# Problem details
Every line below from the one containing "r²SCAN run on tetragonal Nb5MnRu10B4" to the final line must be reproduced exactly, and no other line may appear in the answer.

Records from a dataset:

r²SCAN run on monoclinic Hf2TiNi2Pd2As4 (Pm) finished: Hf 5d contribution to N(E_F) in states per eV per Hf atom = 0.18, Ti 3d contribution to N(E_F) in states per eV per Ti atom = 0.47, Ni 3d contribution to N(E_F) in states per eV per Ni atom = 0.13, Pd 4d contribution to N(E_F) in states per eV per Pd atom = 0.060, As 4s contribution to N(E_F) in states per eV per As atom = 0.004, As 4p contribution to N(E_F) in states per eV per As atom = 0.057
r2SCAN+rVV10 run on rhombohedral Ba2MgGa (R3m) finished: Ba 5d contribution to N(E_F) in states per eV per Ba atom = 0.67, Ga 4s contribution to N(E_F) in states per eV per Ga atom = 0.012, Ga 4p contribution to N(E_F) in states per eV per Ga atom = 0.76
r²SCAN run on Rh3AuGe4 (Pm) finished: Rh 4d contribution to N(E_F) in states per eV per Rh atom = 0.24, Au 5d contribution to N(E_F) in states per eV per Au atom = 0.058, Ge 4s contribution to N(E_F) in states per eV per Ge atom = 0.027, Ge 4p contribution to N(E_F) in states per eV per Ge atom = 0.15
r²SCAN run on tetragonal Nb5MnRu10B4 (P4/m) finished: Nb 4d contribution to N(E_F) in states per eV per Nb atom = 0.46, Mn 3d contribution to N(E_F) in states per eV per Mn atom = 0.64, Ru 4d contribution to N(E_F) in states per eV per Ru atom = 0.34, B 2p contribution to N(E_F) in states per eV per B atom = 0.075
r²SCAN run on MnRh4Sn2 (R-3m) finished: Mn 3d contribution to N(E_F) in states per eV per Mn atom = 0.24, Rh 4d contribution to N(E_F) in states per eV per Rh atom = 0.41, Sn 5s contribution to N(E_F) in states per eV per Sn atom = 0.038, Sn 5p contribution to N(E_F) in states per eV per Sn atom = 0.17
r²SCAN run on cubic V6Ni16Si7 (Fm-3m) finished: V 3d contribution to N(E_F) in states per eV per V atom = 1.33, Ni 3d contribution to N(E_F) in states per eV per Ni atom = 0.46, Si 3p contribution to N(E_F) in states per eV per Si atom = 0.22
r2SCAN+rVV10 run on Ba3AgAs4 (Immm) finished: Ba 5d contribution to N(E_F) in states per eV per Ba atom = 0.12, Ag 4d contribution to N(E_F) in states per eV per Ag atom = 0.095, As 4s contribution to N(E_F) in states per eV per As atom = 0.008, As 4p contribution to N(E_F) in states per eV per As atom = 0.26
r²SCAN run on tetragonal Ti2Ni2Rh (P4/mbm) finished: Ti 3d contribution to N(E_F) in states per eV per Ti atom = 1.36, Ni 3d contribution to N(E_F) in states per eV per Ni atom = 0.39, Rh 4d contribution to N(E_F) in states per eV per Rh atom = 0.46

# Answer section
r²SCAN run on tetragonal Nb5MnRu10B4 (P4/m) finished: Nb 4d contribution to N(E_F) in states per eV per Nb atom = 0.46, Mn 3d contribution to N(E_F) in states per eV per Mn atom = 0.64, Ru 4d contribution to N(E_F) in states per eV per Ru atom = 0.34, B 2p contribution to N(E_F) in states per eV per B atom = 0.075
r²SCAN run on MnRh4Sn2 (R-3m) finished: Mn 3d contribution to N(E_F) in states per eV per Mn atom = 0.24, Rh 4d contribution to N(E_F) in states per eV per Rh atom = 0.41, Sn 5s contribution to N(E_F) in states per eV per Sn atom = 0.038, Sn 5p contribution to N(E_F) in states per eV per Sn atom = 0.17
r²SCAN run on cubic V6Ni16Si7 (Fm-3m) finished: V 3d contribution to N(E_F) in states per eV per V atom = 1.33, Ni 3d contribution to N(E_F) in states per eV per Ni atom = 0.46, Si 3p contribution to N(E_F) in states per eV per Si atom = 0.22
r2SCAN+rVV10 run on Ba3AgAs4 (Immm) finished: Ba 5d contribution to N(E_F) in states per eV per Ba atom = 0.12, Ag 4d contribution to N(E_F) in states per eV per Ag atom = 0.095, As 4s contribution to N(E_F) in states per eV per As atom = 0.008, As 4p contribution to N(E_F) in states per eV per As atom = 0.26
r²SCAN run on tetragonal Ti2Ni2Rh (P4/mbm) finished: Ti 3d contribution to N(E_F) in states per eV per Ti atom = 1.36, Ni 3d contribution to N(E_F) in states per eV per Ni atom = 0.39, Rh 4d contribution to N(E_F) in states per eV per Rh atom = 0.46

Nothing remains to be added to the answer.